● **Task goal**:
Word for word, restate the entries below from their first line through the line that contains "Ge 0.746 1.737 0.343".

Saved entries:

Relaxed structures from a DFT study of the aqueous oxidation of the Ge-H bond of GeF3-H by peracetic acid; 3 further explicit waters, multistep oxidation

They can include metastable forms and fragments. Learned potentials proposed many of the starting structures.

The reactants' complex (2 C, 3 F, 1 Ge, 11 H and 6 O atoms, singlet), relaxed in B3LYP-D4 in a continuum of water:
23
pbc="F F F"
F -0.692 0.83 -2.231
Ge -1.14 -0.82 -1.849
F -2.885 -0.761 -1.899
F -0.738 -1.666 -3.324
H -0.539 -1.393 -0.592
O 1.23 1.861 1.383
O 1.508 0.53 0.945
C 2.192 0.472 -0.233
C 2.508 -0.951 -0.581
O 2.488 1.453 -0.873
O -0.498 -1.324 1.977
O -1.088 2.307 0.296
O -2.608 0.297 1.292
H 0.317 2.043 0.963
H 2.153 -1.146 -1.603
H 2.053 -1.661 0.12
H 3.603 -1.068 -0.571
H -0.374 -1.427 2.934
H 0.258 -0.783 1.682
H -1.695 1.587 0.614
H -0.981 2.139 -0.654
H -3.166 -0.17 0.652
H -1.906 -0.35 1.551

The products' complex (2 C, 3 F, 1 Ge, 11 H and 6 O atoms, singlet), relaxed in B3LYP-D4 in a continuum of water:
23
pbc="F F F"
F 2.453 1.689 0.923
Ge 0.746 1.737 0.343
F 1.271 1.489 -1.378
F 0.73 3.524 0.136
H -1.762 1.83 0.34
O -1.096 1.625 -0.339
O 0.735 -0.278 0.387
C 0.201 -1.074 1.205
C 0.205 -2.534 0.916
O -0.387 -0.675 2.281
O -1.806 -0.458 -1.594
O 0.004 1.777 2.047
O 0.596 -0.784 -2.787
H -0.976 -0.689 -2.091
H -0.668 -2.742 0.275
H 0.109 -3.117 1.841
H 1.11 -2.808 0.359
H -1.963 -1.202 -0.991
H -1.398 0.753 -0.824
H 0.624 2.149 2.696
H -0.304 0.364 2.349
H 0.958 0.019 -2.358
H 0.615 -0.595 -3.738

An intermediate (2 C, 3 F, 1 Ge, 11 H and 6 O atoms, singlet), relaxed in B3LYP-D4 in a continuum of water:
23
pbc="F F F"
F 1.876 -0.879 -1.574
Ge 0.452 -1.845 -1.041
F -0.518 -0.991 -2.34
F 1.491 -2.336 0.443
H 0.316 -3.259 -1.584
O -0.639 -1.161 0.314
O -1.951 -0.816 -0.137
C -2.149 0.508 -0.243
C -3.525 0.802 -0.749
O -1.306 1.344 0.029
O 2.645 1.597 -0.715
O 1.779 -0.635 2.482
O 1.018 1.451 1.247
H 3.578 1.609 -0.449
H -3.974 1.583 -0.12
H -3.426 1.198 -1.773
H -4.158 -0.094 -0.765
H 0.129 1.285 0.809
H 2.496 0.713 -1.111
H 1.197 -0.895 3.213
H 1.68 -1.34 1.798
H 1.704 1.554 0.484
H 1.287 0.607 1.784

An intermediate (2 C, 3 F, 1 Ge, 11 H and 6 O atoms, singlet), relaxed in B3LYP-D4 in a continuum of water:
23
pbc="F F F"
F 1.738 1.546 1.063
Ge 2.141 -0.319 1.337
F 2.704 -2.078 1.502
F 3.746 0.23 1.883
H 0.994 -0.444 2.326
O -0.387 -0.36 -1.506
O -0.995 -1.453 -0.815
C -1.761 -1.067 0.22
C -2.439 -2.238 0.857
O -1.883 0.092 0.576
O 2.021 -0.493 -0.461
O -0.462 2.225 0.065
O -0.167 2.693 -2.436
H -1.022 1.389 0.153
H -3.526 -2.101 0.752
H -2.196 -2.235 1.93
H -2.137 -3.187 0.4
H 0.548 -0.376 -1.123
H 2.347 -1.371 -0.723
H -0.327 2.411 -0.937
H 0.443 1.989 0.464
H 0.036 1.867 -2.906
H 0.585 3.28 -2.62

An intermediate (2 C, 3 F, 1 Ge, 11 H and 6 O atoms, singlet), relaxed in B3LYP-D4 in a continuum of water:
23
pbc="F F F"
F -2.442 0.188 0.654
Ge -1.416 0.762 -0.779
F -2.838 1.53 -1.63
F -1.744 -0.795 -1.646
H -0.854 2.024 -0.123
O 0.213 -0.308 -0.216
O 1.053 0.407 0.69
C 2.037 1.093 0.073
C 2.966 1.71 1.071
O 2.137 1.177 -1.138
O -0.085 -2.593 0.773
O -2.505 -2.383 1.359
O -0.242 1.243 -2.494
H 0.046 -3.27 0.085
H 3.149 2.755 0.783
H 3.923 1.167 1.02
H 2.569 1.654 2.091
H -1.105 -2.591 1.05
H 0.084 -1.651 0.342
H -2.609 -1.423 1.152
H -2.684 -2.473 2.309
H -0.351 0.618 -3.231
H 0.698 1.158 -2.196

● **Result for this exercise**:
Relaxed structures from a DFT study of the aqueous oxidation of the Ge-H bond of GeF3-H by peracetic acid; 3 further explicit waters, multistep oxidation

They can include metastable forms and fragments. Learned potentials proposed many of the starting structures.

The reactants' complex (2 C, 3 F, 1 Ge, 11 H and 6 O atoms, singlet), relaxed in B3LYP-D4 in a continuum of water:
23
pbc="F F F"
F -0.692 0.83 -2.231
Ge -1.14 -0.82 -1.849
F -2.885 -0.761 -1.899
F -0.738 -1.666 -3.324
H -0.539 -1.393 -0.592
O 1.23 1.861 1.383
O 1.508 0.53 0.945
C 2.192 0.472 -0.233
C 2.508 -0.951 -0.581
O 2.488 1.453 -0.873
O -0.498 -1.324 1.977
O -1.088 2.307 0.296
O -2.608 0.297 1.292
H 0.317 2.043 0.963
H 2.153 -1.146 -1.603
H 2.053 -1.661 0.12
H 3.603 -1.068 -0.571
H -0.374 -1.427 2.934
H 0.258 -0.783 1.682
H -1.695 1.587 0.614
H -0.981 2.139 -0.654
H -3.166 -0.17 0.652
H -1.906 -0.35 1.551

The products' complex (2 C, 3 F, 1 Ge, 11 H and 6 O atoms, singlet), relaxed in B3LYP-D4 in a continuum of water:
23
pbc="F F F"
F 2.453 1.689 0.923
Ge 0.746 1.737 0.343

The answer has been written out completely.